### What to work on
Every entry below should be written out again exactly.

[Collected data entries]
━━━━━━━━━━

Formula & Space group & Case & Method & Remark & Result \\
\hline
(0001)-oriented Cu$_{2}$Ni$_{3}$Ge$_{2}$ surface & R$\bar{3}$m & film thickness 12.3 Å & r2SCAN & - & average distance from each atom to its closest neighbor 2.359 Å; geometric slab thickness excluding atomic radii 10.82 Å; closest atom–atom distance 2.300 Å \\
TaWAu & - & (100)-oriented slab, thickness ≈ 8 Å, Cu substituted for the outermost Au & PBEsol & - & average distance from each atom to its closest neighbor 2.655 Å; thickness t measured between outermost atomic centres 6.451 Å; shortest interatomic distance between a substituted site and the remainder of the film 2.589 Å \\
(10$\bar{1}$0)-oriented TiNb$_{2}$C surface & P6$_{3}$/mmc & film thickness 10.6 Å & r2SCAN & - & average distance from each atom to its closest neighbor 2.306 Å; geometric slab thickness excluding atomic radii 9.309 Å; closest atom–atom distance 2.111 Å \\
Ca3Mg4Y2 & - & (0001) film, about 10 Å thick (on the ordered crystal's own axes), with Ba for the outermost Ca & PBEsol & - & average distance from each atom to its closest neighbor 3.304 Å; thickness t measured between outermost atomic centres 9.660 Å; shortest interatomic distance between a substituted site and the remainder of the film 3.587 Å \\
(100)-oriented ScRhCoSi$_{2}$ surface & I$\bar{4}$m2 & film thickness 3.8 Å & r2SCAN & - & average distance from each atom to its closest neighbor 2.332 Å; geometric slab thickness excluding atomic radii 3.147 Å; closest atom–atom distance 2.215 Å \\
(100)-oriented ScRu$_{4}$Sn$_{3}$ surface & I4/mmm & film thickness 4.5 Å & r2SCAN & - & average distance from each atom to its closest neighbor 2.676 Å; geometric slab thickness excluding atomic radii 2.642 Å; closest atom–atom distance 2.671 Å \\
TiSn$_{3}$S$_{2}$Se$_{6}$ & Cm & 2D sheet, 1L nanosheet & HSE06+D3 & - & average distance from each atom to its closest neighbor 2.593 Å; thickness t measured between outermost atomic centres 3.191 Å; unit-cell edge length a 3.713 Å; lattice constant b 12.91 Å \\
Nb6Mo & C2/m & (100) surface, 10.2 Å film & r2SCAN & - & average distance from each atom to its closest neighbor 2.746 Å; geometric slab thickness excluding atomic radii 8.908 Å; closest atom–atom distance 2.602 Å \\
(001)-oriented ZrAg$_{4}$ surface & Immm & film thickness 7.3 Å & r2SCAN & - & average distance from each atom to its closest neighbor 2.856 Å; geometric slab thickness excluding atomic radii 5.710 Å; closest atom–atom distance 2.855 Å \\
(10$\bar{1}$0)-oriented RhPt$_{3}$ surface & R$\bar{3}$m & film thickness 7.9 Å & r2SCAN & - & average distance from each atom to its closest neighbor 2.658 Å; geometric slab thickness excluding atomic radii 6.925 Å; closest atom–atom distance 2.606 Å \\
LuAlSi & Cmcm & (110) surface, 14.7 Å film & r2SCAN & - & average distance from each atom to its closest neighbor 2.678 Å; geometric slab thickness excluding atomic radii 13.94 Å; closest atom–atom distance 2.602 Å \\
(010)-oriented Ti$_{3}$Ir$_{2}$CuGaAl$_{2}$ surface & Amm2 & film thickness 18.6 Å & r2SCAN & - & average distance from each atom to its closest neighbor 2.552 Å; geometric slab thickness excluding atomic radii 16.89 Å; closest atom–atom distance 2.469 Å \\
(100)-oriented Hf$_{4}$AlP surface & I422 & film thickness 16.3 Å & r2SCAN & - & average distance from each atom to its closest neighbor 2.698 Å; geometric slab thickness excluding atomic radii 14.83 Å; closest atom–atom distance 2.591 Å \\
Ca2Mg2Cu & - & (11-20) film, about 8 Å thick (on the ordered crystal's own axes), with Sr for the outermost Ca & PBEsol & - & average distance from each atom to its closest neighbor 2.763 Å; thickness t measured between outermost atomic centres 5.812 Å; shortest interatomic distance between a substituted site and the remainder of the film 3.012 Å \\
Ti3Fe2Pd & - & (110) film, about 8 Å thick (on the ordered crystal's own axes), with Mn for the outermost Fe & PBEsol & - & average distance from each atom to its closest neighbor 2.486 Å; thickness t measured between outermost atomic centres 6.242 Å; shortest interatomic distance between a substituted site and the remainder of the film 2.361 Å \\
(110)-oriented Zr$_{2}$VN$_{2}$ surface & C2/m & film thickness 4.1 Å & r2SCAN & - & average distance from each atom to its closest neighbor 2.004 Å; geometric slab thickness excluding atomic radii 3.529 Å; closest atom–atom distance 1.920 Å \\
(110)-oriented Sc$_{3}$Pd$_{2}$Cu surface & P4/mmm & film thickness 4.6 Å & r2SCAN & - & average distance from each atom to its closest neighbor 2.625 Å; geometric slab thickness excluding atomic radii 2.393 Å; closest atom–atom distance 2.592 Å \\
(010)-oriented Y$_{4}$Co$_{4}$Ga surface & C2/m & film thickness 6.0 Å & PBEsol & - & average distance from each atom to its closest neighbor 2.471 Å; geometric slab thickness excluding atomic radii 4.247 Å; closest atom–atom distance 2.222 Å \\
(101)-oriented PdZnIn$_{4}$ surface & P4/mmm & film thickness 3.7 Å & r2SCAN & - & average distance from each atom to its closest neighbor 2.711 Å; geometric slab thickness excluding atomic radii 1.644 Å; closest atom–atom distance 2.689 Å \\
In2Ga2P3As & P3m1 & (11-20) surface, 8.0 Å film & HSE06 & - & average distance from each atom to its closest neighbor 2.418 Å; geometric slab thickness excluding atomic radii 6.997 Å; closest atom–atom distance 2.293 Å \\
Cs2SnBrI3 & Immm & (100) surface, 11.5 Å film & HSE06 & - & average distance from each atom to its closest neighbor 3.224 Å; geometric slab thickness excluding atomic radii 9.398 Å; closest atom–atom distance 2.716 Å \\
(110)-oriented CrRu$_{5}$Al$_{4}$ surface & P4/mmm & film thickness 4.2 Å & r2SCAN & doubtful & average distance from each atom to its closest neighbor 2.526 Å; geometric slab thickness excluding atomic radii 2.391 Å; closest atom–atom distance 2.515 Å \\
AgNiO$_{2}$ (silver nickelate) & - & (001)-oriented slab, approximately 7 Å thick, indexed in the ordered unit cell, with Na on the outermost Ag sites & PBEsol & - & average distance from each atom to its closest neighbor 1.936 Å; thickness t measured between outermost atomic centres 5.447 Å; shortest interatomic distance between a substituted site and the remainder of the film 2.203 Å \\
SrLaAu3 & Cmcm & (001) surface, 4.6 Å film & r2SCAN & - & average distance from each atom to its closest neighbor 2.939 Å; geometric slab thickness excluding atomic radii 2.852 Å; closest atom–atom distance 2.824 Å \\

━━━━━━━━━━

### Final answer
Formula & Space group & Case & Method & Remark & Result \\
\hline
(0001)-oriented Cu$_{2}$Ni$_{3}$Ge$_{2}$ surface & R$\bar{3}$m & film thickness 12.3 Å & r2SCAN & - & average distance from each atom to its closest neighbor 2.359 Å; geometric slab thickness excluding atomic radii 10.82 Å; closest atom–atom distance 2.300 Å \\
TaWAu & - & (100)-oriented slab, thickness ≈ 8 Å, Cu substituted for the outermost Au & PBEsol & - & average distance from each atom to its closest neighbor 2.655 Å; thickness t measured between outermost atomic centres 6.451 Å; shortest interatomic distance between a substituted site and the remainder of the film 2.589 Å \\
(10$\bar{1}$0)-oriented TiNb$_{2}$C surface & P6$_{3}$/mmc & film thickness 10.6 Å & r2SCAN & - & average distance from each atom to its closest neighbor 2.306 Å; geometric slab thickness excluding atomic radii 9.309 Å; closest atom–atom distance 2.111 Å \\
Ca3Mg4Y2 & - & (0001) film, about 10 Å thick (on the ordered crystal's own axes), with Ba for the outermost Ca & PBEsol & - & average distance from each atom to its closest neighbor 3.304 Å; thickness t measured between outermost atomic centres 9.660 Å; shortest interatomic distance between a substituted site and the remainder of the film 3.587 Å \\
(100)-oriented ScRhCoSi$_{2}$ surface & I$\bar{4}$m2 & film thickness 3.8 Å & r2SCAN & - & average distance from each atom to its closest neighbor 2.332 Å; geometric slab thickness excluding atomic radii 3.147 Å; closest atom–atom distance 2.215 Å \\
(100)-oriented ScRu$_{4}$Sn$_{3}$ surface & I4/mmm & film thickness 4.5 Å & r2SCAN & - & average distance from each atom to its closest neighbor 2.676 Å; geometric slab thickness excluding atomic radii 2.642 Å; closest atom–atom distance 2.671 Å \\
TiSn$_{3}$S$_{2}$Se$_{6}$ & Cm & 2D sheet, 1L nanosheet & HSE06+D3 & - & average distance from each atom to its closest neighbor 2.593 Å; thickness t measured between outermost atomic centres 3.191 Å; unit-cell edge length a 3.713 Å; lattice constant b 12.91 Å \\
Nb6Mo & C2/m & (100) surface, 10.2 Å film & r2SCAN & - & average distance from each atom to its closest neighbor 2.746 Å; geometric slab thickness excluding atomic radii 8.908 Å; closest atom–atom distance 2.602 Å \\
(001)-oriented ZrAg$_{4}$ surface & Immm & film thickness 7.3 Å & r2SCAN & - & average distance from each atom to its closest neighbor 2.856 Å; geometric slab thickness excluding atomic radii 5.710 Å; closest atom–atom distance 2.855 Å \\
(10$\bar{1}$0)-oriented RhPt$_{3}$ surface & R$\bar{3}$m & film thickness 7.9 Å & r2SCAN & - & average distance from each atom to its closest neighbor 2.658 Å; geometric slab thickness excluding atomic radii 6.925 Å; closest atom–atom distance 2.606 Å \\
LuAlSi & Cmcm & (110) surface, 14.7 Å film & r2SCAN & - & average distance from each atom to its closest neighbor 2.678 Å; geometric slab thickness excluding atomic radii 13.94 Å; closest atom–atom distance 2.602 Å \\
(010)-oriented Ti$_{3}$Ir$_{2}$CuGaAl$_{2}$ surface & Amm2 & film thickness 18.6 Å & r2SCAN & - & average distance from each atom to its closest neighbor 2.552 Å; geometric slab thickness excluding atomic radii 16.89 Å; closest atom–atom distance 2.469 Å \\
(100)-oriented Hf$_{4}$AlP surface & I422 & film thickness 16.3 Å & r2SCAN & - & average distance from each atom to its closest neighbor 2.698 Å; geometric slab thickness excluding atomic radii 14.83 Å; closest atom–atom distance 2.591 Å \\
Ca2Mg2Cu & - & (11-20) film, about 8 Å thick (on the ordered crystal's own axes), with Sr for the outermost Ca & PBEsol & - & average distance from each atom to its closest neighbor 2.763 Å; thickness t measured between outermost atomic centres 5.812 Å; shortest interatomic distance between a substituted site and the remainder of the film 3.012 Å \\
Ti3Fe2Pd & - & (110) film, about 8 Å thick (on the ordered crystal's own axes), with Mn for the outermost Fe & PBEsol & - & average distance from each atom to its closest neighbor 2.486 Å; thickness t measured between outermost atomic centres 6.242 Å; shortest interatomic distance between a substituted site and the remainder of the film 2.361 Å \\
(110)-oriented Zr$_{2}$VN$_{2}$ surface & C2/m & film thickness 4.1 Å & r2SCAN & - & average distance from each atom to its closest neighbor 2.004 Å; geometric slab thickness excluding atomic radii 3.529 Å; closest atom–atom distance 1.920 Å \\
(110)-oriented Sc$_{3}$Pd$_{2}$Cu surface & P4/mmm & film thickness 4.6 Å & r2SCAN & - & average distance from each atom to its closest neighbor 2.625 Å; geometric slab thickness excluding atomic radii 2.393 Å; closest atom–atom distance 2.592 Å \\
(010)-oriented Y$_{4}$Co$_{4}$Ga surface & C2/m & film thickness 6.0 Å & PBEsol & - & average distance from each atom to its closest neighbor 2.471 Å; geometric slab thickness excluding atomic radii 4.247 Å; closest atom–atom distance 2.222 Å \\
(101)-oriented PdZnIn$_{4}$ surface & P4/mmm & film thickness 3.7 Å & r2SCAN & - & average distance from each atom to its closest neighbor 2.711 Å; geometric slab thickness excluding atomic radii 1.644 Å; closest atom–atom distance 2.689 Å \\
In2Ga2P3As & P3m1 & (11-20) surface, 8.0 Å film & HSE06 & - & average distance from each atom to its closest neighbor 2.418 Å; geometric slab thickness excluding atomic radii 6.997 Å; closest atom–atom distance 2.293 Å \\
Cs2SnBrI3 & Immm & (100) surface, 11.5 Å film & HSE06 & - & average distance from each atom to its closest neighbor 3.224 Å; geometric slab thickness excluding atomic radii 9.398 Å; closest atom–atom distance 2.716 Å \\
(110)-oriented CrRu$_{5}$Al$_{4}$ surface & P4/mmm & film thickness 4.2 Å & r2SCAN & doubtful & average distance from each atom to its closest neighbor 2.526 Å; geometric slab thickness excluding atomic radii 2.391 Å; closest atom–atom distance 2.515 Å \\
AgNiO$_{2}$ (silver nickelate) & - & (001)-oriented slab, approximately 7 Å thick, indexed in the ordered unit cell, with Na on the outermost Ag sites & PBEsol & - & average distance from each atom to its closest neighbor 1.936 Å; thickness t measured between outermost atomic centres 5.447 Å; shortest interatomic distance between a substituted site and the remainder of the film 2.203 Å \\
SrLaAu3 & Cmcm & (001) surface, 4.6 Å film & r2SCAN & - & average distance from each atom to its closest neighbor 2.939 Å; geometric slab thickness excluding atomic radii 2.852 Å; closest atom–atom distance 2.824 Å \\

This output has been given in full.